* [Try it] Listed below are entries; give the number of lines among them that include "does", and only that number.

* [Provided information]

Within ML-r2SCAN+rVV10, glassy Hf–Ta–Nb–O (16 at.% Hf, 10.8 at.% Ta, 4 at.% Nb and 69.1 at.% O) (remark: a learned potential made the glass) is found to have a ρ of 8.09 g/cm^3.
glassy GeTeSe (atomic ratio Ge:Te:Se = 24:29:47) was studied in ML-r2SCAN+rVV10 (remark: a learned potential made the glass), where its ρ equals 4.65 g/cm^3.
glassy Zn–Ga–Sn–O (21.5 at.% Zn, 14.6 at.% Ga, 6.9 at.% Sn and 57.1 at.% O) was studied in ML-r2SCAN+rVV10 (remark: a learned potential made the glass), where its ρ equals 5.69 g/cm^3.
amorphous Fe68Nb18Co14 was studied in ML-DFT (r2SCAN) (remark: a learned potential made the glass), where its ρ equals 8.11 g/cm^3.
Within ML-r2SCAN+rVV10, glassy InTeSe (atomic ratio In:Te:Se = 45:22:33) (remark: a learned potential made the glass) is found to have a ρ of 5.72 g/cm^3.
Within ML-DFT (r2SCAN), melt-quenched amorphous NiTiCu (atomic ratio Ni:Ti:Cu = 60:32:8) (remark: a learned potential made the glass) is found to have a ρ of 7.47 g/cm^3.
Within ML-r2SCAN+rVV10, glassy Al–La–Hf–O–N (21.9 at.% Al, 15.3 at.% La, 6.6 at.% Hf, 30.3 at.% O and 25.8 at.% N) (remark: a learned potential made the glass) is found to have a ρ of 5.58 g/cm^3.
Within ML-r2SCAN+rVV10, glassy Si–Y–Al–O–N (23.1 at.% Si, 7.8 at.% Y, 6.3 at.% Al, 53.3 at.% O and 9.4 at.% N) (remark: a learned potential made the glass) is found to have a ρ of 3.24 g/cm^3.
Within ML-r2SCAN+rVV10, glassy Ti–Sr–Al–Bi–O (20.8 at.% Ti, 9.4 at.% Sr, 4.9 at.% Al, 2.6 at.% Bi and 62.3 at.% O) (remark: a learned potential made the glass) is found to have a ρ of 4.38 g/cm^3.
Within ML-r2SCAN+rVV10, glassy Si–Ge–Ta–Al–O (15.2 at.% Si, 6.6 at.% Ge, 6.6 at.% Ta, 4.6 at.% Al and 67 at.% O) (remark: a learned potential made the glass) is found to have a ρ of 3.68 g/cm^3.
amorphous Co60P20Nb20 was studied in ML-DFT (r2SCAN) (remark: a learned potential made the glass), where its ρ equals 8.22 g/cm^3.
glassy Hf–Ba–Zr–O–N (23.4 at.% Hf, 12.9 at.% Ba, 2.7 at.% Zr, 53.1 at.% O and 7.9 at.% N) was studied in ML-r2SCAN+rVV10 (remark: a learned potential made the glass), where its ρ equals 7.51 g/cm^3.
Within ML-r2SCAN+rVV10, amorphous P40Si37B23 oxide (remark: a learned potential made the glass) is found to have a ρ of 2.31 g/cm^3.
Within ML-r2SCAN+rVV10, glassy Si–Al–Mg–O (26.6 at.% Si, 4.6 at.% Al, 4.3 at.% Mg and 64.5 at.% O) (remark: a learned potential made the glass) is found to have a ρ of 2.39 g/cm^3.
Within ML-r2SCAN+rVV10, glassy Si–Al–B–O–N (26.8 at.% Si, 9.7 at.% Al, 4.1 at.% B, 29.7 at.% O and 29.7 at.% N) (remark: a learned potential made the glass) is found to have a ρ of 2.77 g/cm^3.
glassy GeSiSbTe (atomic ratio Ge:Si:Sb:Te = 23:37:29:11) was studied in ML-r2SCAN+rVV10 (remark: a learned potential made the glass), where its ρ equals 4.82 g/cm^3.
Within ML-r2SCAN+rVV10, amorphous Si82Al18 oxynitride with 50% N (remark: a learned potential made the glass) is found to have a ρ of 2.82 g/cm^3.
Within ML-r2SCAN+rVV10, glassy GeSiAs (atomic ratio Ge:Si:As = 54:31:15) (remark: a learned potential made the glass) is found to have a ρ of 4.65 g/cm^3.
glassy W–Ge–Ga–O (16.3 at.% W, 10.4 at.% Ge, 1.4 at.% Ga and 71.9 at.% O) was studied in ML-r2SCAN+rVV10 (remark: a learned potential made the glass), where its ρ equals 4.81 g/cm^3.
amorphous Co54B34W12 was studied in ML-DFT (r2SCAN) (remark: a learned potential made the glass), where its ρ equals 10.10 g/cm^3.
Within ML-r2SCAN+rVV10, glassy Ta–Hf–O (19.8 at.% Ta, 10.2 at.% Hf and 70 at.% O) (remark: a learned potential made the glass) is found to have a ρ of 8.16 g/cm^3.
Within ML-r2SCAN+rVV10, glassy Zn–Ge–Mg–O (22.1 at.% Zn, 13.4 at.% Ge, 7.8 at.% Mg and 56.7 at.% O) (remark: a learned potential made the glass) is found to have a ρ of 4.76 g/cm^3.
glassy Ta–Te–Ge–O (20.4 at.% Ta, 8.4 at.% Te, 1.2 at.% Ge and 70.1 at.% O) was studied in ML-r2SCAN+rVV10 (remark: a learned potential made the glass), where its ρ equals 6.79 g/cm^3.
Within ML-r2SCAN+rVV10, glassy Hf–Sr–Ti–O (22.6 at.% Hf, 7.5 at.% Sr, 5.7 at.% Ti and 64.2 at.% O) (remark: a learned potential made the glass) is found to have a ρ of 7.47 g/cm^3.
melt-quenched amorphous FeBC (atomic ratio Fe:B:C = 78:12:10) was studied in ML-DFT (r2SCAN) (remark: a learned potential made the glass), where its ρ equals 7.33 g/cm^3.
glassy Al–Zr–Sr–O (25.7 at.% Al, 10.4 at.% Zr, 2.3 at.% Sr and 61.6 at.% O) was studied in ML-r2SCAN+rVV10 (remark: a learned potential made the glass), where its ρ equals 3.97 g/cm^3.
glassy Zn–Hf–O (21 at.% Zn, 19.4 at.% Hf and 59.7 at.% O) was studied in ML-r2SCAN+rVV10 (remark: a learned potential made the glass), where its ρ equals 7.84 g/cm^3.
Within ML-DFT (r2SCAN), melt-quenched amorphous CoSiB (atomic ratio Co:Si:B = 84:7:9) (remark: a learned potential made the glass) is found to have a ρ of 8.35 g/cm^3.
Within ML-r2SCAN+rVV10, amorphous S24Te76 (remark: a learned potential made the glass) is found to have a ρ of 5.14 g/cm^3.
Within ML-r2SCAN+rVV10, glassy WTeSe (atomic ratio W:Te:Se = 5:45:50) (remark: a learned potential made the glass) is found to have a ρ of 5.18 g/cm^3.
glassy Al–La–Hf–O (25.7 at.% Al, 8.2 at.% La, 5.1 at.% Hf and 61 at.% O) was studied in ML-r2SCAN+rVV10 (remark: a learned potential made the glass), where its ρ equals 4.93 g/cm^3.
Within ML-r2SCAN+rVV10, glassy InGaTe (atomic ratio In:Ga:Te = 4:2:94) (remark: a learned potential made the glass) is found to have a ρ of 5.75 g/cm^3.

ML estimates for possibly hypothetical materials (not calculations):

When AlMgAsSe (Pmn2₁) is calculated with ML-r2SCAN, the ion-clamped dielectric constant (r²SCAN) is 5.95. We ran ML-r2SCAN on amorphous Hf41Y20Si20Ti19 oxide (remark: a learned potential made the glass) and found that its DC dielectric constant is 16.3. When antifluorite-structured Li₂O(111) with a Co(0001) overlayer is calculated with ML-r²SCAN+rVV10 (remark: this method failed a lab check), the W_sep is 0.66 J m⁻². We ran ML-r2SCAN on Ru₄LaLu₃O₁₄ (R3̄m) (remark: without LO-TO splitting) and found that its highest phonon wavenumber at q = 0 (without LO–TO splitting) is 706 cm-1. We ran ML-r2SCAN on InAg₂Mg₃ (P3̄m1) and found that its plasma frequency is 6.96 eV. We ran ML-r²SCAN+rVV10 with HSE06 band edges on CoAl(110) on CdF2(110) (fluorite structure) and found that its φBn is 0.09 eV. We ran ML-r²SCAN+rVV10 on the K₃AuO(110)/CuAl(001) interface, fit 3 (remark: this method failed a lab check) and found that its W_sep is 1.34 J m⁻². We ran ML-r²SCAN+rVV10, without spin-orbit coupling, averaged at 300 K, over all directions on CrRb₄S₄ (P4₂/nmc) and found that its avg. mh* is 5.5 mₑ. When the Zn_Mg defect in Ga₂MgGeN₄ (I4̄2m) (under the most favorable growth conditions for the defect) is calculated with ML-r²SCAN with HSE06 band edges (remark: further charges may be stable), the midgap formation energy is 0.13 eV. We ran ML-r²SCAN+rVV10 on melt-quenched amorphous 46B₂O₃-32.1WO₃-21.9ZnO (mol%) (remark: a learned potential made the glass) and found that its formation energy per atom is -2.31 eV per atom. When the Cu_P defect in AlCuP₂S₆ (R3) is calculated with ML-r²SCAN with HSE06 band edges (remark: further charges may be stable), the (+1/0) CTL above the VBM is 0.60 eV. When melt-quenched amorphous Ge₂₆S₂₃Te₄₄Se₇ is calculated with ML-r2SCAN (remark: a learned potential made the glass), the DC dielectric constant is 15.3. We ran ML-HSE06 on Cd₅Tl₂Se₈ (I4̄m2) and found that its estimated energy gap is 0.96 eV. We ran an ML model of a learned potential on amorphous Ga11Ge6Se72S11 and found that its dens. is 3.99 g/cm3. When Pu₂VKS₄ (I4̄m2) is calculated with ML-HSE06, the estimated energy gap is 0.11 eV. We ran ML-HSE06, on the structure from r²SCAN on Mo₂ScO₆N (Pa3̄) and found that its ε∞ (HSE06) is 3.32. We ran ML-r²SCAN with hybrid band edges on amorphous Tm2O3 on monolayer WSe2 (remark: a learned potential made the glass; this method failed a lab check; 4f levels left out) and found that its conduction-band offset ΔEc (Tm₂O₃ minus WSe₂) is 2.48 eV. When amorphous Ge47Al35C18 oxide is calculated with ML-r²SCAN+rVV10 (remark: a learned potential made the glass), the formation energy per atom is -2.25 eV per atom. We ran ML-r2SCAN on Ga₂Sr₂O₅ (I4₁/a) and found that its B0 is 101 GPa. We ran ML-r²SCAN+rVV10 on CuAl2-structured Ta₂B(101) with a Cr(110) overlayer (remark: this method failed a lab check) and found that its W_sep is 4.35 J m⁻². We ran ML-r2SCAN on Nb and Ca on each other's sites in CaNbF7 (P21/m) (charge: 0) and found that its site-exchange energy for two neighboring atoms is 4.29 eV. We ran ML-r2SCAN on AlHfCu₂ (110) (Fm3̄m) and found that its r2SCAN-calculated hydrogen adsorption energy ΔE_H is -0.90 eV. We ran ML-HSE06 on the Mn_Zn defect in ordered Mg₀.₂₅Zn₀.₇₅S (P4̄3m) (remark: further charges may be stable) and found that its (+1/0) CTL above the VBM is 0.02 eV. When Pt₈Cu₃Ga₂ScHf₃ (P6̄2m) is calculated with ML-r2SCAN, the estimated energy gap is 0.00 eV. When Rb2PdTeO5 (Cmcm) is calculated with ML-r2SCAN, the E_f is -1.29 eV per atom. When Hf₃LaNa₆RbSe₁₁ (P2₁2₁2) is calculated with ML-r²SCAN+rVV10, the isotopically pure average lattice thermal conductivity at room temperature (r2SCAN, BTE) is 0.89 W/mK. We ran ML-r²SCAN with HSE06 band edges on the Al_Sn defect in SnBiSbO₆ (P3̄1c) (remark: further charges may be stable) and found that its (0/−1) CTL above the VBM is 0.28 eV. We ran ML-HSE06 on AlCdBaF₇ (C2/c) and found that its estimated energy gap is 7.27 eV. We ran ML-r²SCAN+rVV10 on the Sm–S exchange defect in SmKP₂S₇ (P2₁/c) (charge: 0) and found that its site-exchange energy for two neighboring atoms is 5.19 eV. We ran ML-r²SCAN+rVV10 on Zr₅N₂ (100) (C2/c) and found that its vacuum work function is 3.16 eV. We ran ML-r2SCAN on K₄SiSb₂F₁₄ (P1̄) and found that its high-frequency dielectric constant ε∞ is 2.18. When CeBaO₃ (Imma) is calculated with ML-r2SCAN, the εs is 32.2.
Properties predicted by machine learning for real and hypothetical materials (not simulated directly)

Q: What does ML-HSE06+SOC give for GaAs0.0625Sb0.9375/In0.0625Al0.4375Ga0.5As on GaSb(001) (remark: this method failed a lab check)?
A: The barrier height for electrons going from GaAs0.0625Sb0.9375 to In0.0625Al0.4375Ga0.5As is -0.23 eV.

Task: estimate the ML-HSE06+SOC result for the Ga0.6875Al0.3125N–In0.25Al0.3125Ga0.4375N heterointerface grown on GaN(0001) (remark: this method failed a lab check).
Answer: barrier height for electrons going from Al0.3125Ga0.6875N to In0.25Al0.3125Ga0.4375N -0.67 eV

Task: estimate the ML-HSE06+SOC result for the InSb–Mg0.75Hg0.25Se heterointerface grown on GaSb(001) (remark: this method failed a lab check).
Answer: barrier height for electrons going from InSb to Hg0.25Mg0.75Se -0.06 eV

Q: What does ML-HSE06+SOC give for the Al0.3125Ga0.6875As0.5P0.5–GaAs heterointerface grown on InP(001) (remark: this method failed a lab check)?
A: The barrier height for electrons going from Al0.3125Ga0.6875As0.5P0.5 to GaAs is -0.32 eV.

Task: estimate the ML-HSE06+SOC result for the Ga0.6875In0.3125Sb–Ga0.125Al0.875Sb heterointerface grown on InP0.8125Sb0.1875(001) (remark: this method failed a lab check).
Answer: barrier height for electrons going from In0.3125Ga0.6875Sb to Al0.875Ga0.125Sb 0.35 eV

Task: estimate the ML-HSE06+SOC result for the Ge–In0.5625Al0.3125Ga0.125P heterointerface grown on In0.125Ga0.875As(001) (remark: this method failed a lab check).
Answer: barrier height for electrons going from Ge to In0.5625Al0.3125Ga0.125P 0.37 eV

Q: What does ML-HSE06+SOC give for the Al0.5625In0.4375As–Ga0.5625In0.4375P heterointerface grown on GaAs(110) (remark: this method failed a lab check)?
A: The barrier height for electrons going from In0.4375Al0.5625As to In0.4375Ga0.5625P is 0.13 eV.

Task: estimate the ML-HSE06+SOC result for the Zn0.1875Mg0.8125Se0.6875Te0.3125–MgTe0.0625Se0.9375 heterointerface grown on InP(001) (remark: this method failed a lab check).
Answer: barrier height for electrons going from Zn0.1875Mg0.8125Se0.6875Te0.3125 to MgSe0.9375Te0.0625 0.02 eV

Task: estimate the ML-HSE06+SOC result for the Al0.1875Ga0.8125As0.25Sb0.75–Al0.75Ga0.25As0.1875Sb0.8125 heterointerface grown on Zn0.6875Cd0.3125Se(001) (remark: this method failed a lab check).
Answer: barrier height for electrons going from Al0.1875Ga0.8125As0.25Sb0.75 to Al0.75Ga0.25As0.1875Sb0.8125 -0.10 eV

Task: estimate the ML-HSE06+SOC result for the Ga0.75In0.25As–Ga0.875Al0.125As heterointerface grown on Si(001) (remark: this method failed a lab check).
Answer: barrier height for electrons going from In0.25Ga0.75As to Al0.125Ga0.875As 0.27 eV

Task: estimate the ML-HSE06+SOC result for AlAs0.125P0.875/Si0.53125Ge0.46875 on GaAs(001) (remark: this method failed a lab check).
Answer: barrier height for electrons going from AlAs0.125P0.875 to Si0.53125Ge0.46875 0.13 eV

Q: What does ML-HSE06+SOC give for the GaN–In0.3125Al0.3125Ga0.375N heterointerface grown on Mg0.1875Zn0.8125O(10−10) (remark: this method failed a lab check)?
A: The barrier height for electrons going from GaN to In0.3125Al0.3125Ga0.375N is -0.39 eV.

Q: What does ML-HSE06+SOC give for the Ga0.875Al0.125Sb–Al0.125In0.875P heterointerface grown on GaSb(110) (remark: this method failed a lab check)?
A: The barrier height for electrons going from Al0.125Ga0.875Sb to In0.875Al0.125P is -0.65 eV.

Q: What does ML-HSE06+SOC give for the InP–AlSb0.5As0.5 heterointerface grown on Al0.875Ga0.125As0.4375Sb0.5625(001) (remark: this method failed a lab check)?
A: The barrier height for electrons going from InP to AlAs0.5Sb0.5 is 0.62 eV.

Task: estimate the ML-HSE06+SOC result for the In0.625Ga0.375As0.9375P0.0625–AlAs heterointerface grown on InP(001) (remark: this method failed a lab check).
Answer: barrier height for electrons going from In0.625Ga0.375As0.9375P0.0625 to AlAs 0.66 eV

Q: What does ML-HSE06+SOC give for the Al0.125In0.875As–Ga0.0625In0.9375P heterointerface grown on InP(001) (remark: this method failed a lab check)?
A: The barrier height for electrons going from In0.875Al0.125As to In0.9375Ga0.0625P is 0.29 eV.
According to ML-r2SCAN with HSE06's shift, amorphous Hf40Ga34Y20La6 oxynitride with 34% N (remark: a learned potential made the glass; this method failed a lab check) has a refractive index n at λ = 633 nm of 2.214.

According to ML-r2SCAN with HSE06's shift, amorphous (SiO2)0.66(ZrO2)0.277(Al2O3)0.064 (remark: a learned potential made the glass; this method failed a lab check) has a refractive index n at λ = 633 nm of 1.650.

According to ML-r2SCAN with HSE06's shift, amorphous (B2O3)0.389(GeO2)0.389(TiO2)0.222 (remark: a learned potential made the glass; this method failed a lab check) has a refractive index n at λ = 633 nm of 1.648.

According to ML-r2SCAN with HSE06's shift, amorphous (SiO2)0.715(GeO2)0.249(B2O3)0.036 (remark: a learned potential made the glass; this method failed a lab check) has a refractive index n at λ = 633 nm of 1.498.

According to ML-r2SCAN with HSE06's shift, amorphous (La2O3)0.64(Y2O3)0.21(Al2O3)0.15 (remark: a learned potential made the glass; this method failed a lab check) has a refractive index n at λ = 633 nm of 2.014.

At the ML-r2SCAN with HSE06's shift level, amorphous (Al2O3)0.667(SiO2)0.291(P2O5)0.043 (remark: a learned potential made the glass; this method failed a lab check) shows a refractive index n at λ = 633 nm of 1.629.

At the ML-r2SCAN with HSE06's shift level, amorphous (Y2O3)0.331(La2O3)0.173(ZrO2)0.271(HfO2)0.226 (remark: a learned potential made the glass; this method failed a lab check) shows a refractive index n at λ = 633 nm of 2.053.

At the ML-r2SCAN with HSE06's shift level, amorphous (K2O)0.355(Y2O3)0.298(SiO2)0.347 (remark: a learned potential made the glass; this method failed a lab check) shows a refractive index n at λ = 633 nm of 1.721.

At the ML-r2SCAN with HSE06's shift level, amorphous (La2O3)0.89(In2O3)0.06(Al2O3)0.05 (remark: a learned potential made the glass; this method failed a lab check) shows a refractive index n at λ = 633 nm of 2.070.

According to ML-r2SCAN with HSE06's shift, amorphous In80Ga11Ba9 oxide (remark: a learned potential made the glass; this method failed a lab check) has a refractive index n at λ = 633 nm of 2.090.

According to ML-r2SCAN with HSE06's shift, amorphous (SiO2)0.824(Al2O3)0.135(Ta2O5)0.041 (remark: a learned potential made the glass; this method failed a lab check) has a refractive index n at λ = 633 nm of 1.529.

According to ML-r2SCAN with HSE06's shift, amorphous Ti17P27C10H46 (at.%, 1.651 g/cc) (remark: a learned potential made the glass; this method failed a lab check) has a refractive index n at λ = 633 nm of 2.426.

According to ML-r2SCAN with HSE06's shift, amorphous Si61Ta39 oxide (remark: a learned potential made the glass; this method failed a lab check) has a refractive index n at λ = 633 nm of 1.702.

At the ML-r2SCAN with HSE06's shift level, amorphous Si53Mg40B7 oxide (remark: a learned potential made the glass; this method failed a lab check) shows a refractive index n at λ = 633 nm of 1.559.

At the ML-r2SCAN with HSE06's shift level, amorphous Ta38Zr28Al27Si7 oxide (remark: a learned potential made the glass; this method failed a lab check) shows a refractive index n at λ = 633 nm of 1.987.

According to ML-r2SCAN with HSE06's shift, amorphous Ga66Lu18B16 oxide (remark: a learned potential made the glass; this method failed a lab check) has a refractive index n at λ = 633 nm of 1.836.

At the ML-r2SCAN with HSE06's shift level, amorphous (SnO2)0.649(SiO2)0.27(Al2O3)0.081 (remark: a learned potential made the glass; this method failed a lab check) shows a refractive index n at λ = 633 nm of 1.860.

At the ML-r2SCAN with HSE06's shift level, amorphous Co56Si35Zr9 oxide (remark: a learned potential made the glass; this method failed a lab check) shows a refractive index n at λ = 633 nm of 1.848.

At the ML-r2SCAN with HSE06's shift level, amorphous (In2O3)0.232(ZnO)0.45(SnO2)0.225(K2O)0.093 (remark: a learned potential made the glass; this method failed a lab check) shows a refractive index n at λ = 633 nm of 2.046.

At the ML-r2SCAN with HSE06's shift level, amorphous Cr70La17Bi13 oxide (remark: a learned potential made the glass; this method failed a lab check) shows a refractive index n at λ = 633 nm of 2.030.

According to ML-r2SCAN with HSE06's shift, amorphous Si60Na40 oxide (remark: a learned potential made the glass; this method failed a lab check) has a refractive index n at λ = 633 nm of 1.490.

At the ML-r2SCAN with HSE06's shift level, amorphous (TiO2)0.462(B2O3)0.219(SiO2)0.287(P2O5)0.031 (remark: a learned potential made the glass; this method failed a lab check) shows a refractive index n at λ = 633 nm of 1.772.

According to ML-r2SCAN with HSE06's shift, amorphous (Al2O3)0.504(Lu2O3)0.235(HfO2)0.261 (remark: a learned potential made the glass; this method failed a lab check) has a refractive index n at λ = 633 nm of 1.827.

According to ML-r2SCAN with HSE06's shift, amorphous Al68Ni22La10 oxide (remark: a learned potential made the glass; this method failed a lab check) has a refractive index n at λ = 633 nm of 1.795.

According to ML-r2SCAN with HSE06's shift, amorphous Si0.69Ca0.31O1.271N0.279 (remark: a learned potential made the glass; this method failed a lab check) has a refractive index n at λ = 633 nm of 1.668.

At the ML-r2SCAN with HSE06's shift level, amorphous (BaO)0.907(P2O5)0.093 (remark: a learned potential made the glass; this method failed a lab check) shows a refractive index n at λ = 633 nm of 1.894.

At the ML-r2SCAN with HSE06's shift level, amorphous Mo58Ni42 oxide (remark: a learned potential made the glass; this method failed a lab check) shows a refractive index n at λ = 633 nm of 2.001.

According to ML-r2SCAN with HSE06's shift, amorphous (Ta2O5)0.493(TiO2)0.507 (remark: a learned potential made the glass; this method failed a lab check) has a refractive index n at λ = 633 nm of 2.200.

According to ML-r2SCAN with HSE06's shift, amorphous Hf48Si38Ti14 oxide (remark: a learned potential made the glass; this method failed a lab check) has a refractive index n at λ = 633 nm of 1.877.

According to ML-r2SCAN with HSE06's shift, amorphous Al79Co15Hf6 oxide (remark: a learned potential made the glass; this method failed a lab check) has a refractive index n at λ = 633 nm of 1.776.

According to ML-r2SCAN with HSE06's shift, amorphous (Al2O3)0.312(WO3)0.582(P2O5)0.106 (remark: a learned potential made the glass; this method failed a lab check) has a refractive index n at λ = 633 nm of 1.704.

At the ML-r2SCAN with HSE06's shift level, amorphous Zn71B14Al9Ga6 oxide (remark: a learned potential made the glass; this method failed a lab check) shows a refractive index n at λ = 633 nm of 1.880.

* [Task response] 7